- _The task_
Select from the records below every line that has the word "bonded" in it.

- _Supplied entries_

_ _ _ _ _

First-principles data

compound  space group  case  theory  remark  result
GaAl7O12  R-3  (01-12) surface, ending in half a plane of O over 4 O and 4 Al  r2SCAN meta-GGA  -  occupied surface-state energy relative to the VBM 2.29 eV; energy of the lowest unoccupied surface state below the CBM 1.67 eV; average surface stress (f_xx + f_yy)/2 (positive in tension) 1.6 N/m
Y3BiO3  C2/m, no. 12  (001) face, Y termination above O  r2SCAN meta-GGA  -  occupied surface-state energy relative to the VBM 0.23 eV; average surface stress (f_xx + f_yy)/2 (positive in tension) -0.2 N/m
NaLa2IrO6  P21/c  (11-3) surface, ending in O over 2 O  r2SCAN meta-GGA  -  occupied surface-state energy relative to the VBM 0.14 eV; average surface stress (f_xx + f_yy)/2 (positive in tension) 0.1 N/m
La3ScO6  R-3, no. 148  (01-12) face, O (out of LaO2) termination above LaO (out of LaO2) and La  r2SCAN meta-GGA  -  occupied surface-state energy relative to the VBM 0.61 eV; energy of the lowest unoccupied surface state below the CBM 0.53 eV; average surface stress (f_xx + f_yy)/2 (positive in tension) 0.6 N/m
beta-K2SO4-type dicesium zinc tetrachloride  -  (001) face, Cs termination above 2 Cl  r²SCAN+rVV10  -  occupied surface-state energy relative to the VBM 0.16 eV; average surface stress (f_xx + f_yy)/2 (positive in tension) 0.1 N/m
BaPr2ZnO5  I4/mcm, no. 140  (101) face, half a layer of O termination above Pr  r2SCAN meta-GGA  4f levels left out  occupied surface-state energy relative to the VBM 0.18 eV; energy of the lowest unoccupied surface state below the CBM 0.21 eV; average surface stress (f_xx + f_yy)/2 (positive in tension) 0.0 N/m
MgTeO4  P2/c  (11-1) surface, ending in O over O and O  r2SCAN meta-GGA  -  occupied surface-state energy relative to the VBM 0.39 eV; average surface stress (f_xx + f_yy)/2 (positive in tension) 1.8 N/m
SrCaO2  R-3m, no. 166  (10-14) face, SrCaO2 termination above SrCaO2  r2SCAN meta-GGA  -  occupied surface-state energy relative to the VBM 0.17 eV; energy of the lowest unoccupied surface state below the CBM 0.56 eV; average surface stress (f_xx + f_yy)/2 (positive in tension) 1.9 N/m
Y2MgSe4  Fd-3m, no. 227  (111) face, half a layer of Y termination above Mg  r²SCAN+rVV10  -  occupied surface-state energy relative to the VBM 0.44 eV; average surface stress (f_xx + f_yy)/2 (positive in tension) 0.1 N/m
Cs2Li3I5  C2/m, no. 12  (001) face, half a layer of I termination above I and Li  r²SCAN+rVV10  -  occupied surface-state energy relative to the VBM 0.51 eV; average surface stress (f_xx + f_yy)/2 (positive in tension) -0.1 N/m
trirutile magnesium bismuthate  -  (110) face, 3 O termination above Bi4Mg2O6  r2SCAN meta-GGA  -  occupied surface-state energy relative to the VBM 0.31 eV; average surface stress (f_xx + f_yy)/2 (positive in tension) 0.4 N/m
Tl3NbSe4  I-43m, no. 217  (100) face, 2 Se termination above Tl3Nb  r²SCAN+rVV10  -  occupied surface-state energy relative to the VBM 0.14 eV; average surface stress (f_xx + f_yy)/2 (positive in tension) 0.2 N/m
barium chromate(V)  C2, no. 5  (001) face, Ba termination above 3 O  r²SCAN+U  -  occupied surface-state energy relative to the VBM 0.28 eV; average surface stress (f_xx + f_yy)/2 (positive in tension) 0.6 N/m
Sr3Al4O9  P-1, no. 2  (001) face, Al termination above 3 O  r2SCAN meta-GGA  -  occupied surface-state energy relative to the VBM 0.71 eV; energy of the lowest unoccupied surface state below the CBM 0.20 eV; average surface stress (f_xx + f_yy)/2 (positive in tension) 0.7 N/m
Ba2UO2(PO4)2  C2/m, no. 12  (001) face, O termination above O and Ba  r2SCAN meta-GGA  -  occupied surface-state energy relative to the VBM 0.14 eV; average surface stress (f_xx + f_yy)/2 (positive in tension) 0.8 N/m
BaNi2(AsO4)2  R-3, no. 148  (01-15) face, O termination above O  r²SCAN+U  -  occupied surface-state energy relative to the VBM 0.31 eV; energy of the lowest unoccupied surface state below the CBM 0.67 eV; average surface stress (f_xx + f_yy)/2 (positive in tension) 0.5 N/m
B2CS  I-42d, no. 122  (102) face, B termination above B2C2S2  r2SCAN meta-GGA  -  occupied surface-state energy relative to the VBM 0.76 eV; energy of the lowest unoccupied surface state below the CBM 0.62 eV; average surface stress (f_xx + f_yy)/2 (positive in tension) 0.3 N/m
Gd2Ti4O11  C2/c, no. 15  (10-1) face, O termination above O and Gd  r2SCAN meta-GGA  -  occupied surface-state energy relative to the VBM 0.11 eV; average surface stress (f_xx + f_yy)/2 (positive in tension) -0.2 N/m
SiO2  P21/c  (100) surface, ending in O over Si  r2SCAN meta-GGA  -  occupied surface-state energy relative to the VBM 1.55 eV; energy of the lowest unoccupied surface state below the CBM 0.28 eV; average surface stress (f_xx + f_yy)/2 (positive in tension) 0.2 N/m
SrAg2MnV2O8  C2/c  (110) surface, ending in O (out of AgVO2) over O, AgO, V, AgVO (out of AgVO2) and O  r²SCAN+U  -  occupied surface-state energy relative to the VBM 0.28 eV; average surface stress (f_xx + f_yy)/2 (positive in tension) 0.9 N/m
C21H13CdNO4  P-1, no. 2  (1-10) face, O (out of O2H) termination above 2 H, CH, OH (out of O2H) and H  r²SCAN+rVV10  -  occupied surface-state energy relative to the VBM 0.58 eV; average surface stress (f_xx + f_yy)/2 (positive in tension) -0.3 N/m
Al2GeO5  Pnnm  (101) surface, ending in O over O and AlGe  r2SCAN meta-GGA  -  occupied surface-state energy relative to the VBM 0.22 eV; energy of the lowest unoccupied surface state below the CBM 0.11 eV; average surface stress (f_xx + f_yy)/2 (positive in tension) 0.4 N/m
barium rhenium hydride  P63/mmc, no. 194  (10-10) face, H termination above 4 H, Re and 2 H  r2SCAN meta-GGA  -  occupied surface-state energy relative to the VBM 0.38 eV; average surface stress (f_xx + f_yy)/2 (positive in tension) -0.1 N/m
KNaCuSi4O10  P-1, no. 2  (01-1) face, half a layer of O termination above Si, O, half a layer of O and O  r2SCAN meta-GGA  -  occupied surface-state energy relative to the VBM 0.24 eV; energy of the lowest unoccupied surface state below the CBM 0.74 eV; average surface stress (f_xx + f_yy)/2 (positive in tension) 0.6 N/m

_ _ _ _ _

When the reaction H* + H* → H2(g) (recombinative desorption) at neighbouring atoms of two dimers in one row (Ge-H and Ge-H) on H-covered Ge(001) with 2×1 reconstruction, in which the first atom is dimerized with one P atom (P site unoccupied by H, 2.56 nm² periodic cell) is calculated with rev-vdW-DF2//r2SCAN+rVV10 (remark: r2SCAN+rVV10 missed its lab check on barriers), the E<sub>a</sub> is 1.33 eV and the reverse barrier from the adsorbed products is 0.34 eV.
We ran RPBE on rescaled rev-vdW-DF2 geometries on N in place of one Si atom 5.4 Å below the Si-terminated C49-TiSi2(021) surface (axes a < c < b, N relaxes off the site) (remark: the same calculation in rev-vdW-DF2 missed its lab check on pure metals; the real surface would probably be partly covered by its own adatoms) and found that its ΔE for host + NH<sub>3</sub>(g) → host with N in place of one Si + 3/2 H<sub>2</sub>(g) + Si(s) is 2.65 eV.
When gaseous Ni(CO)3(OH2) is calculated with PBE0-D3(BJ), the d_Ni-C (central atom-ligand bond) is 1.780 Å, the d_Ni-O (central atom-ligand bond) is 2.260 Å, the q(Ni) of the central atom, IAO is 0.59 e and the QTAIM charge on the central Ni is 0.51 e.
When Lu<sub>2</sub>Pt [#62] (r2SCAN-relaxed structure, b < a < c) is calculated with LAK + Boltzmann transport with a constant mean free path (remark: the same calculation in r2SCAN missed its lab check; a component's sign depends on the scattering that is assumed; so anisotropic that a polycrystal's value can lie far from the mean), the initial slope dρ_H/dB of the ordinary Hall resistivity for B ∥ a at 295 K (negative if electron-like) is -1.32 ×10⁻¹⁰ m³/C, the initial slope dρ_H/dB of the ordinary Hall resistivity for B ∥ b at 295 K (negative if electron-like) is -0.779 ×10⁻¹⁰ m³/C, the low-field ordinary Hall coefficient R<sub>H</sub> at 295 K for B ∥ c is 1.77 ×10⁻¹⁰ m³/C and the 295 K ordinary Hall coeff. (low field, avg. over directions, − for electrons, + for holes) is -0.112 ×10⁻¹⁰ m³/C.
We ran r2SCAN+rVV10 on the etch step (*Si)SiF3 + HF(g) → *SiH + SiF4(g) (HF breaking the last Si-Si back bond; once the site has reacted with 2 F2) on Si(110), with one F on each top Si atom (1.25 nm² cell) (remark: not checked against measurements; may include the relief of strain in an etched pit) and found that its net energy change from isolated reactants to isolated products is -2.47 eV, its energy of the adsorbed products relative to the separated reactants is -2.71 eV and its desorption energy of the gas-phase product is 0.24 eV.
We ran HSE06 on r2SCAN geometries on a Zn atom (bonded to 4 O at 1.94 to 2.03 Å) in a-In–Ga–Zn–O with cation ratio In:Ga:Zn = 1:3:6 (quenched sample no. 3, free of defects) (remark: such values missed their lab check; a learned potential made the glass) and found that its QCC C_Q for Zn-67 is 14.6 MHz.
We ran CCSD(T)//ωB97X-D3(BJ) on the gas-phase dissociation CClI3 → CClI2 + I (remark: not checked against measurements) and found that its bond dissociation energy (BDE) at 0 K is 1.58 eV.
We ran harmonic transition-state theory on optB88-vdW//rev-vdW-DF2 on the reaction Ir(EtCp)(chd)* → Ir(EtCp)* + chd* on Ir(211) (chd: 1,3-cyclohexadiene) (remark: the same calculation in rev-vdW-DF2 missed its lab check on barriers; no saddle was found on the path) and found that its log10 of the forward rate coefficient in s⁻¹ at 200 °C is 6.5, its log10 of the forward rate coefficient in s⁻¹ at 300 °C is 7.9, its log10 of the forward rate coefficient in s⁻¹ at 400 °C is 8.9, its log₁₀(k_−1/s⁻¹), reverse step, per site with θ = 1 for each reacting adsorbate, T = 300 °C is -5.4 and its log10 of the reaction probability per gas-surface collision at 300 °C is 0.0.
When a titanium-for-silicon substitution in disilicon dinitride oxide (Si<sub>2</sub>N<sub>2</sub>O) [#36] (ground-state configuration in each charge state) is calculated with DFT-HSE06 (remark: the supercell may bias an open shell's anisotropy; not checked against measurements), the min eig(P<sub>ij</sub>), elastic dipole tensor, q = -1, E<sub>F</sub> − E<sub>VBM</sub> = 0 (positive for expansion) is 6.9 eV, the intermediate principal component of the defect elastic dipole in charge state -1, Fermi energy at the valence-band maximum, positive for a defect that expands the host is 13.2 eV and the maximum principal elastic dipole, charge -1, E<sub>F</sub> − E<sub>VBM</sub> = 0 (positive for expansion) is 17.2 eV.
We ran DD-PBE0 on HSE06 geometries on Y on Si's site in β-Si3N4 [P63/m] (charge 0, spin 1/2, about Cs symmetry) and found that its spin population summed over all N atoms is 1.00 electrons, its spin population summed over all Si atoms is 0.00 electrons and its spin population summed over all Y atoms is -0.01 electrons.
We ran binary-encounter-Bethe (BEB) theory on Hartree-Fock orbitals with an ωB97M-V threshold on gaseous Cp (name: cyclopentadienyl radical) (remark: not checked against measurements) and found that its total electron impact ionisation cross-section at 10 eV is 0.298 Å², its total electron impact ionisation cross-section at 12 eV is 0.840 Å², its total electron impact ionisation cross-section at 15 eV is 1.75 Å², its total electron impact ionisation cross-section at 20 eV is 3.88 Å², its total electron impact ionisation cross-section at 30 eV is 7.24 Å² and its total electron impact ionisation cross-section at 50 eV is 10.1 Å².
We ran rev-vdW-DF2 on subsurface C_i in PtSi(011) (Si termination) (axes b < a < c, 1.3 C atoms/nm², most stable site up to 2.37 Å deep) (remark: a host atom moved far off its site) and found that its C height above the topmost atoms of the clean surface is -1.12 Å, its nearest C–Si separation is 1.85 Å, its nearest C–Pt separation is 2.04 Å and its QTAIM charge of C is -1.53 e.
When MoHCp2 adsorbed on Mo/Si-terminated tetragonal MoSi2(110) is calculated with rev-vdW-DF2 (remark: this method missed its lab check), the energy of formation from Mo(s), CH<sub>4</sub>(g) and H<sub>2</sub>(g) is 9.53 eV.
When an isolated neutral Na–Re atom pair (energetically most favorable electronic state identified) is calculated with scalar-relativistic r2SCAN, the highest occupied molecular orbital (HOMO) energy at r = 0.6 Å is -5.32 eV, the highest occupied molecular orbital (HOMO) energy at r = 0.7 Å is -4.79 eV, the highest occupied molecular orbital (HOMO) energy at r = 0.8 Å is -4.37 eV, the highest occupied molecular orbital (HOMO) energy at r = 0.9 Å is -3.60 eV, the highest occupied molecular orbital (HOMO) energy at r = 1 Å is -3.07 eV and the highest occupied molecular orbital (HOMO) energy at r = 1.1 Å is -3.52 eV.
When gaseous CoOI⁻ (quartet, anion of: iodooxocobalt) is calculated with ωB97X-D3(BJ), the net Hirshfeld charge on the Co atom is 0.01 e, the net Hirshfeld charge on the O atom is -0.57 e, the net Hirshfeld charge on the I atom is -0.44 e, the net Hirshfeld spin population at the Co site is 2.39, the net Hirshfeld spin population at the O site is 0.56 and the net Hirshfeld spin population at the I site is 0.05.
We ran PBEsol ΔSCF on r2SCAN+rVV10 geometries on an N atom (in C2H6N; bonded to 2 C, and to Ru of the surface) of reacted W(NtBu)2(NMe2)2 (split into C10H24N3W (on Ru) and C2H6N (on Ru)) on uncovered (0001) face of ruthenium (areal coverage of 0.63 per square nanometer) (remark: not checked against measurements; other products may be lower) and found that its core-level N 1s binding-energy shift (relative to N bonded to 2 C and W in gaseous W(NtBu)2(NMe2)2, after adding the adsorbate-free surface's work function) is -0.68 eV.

_ _ _ _ _

- _Exercise answer_
We ran HSE06 on r2SCAN geometries on a Zn atom (bonded to 4 O at 1.94 to 2.03 Å) in a-In–Ga–Zn–O with cation ratio In:Ga:Zn = 1:3:6 (quenched sample no. 3, free of defects) (remark: such values missed their lab check; a learned potential made the glass) and found that its QCC C_Q for Zn-67 is 14.6 MHz.
We ran PBEsol ΔSCF on r2SCAN+rVV10 geometries on an N atom (in C2H6N; bonded to 2 C, and to Ru of the surface) of reacted W(NtBu)2(NMe2)2 (split into C10H24N3W (on Ru) and C2H6N (on Ru)) on uncovered (0001) face of ruthenium (areal coverage of 0.63 per square nanometer) (remark: not checked against measurements; other products may be lower) and found that its core-level N 1s binding-energy shift (relative to N bonded to 2 C and W in gaseous W(NtBu)2(NMe2)2, after adding the adsorbate-free surface's work function) is -0.68 eV.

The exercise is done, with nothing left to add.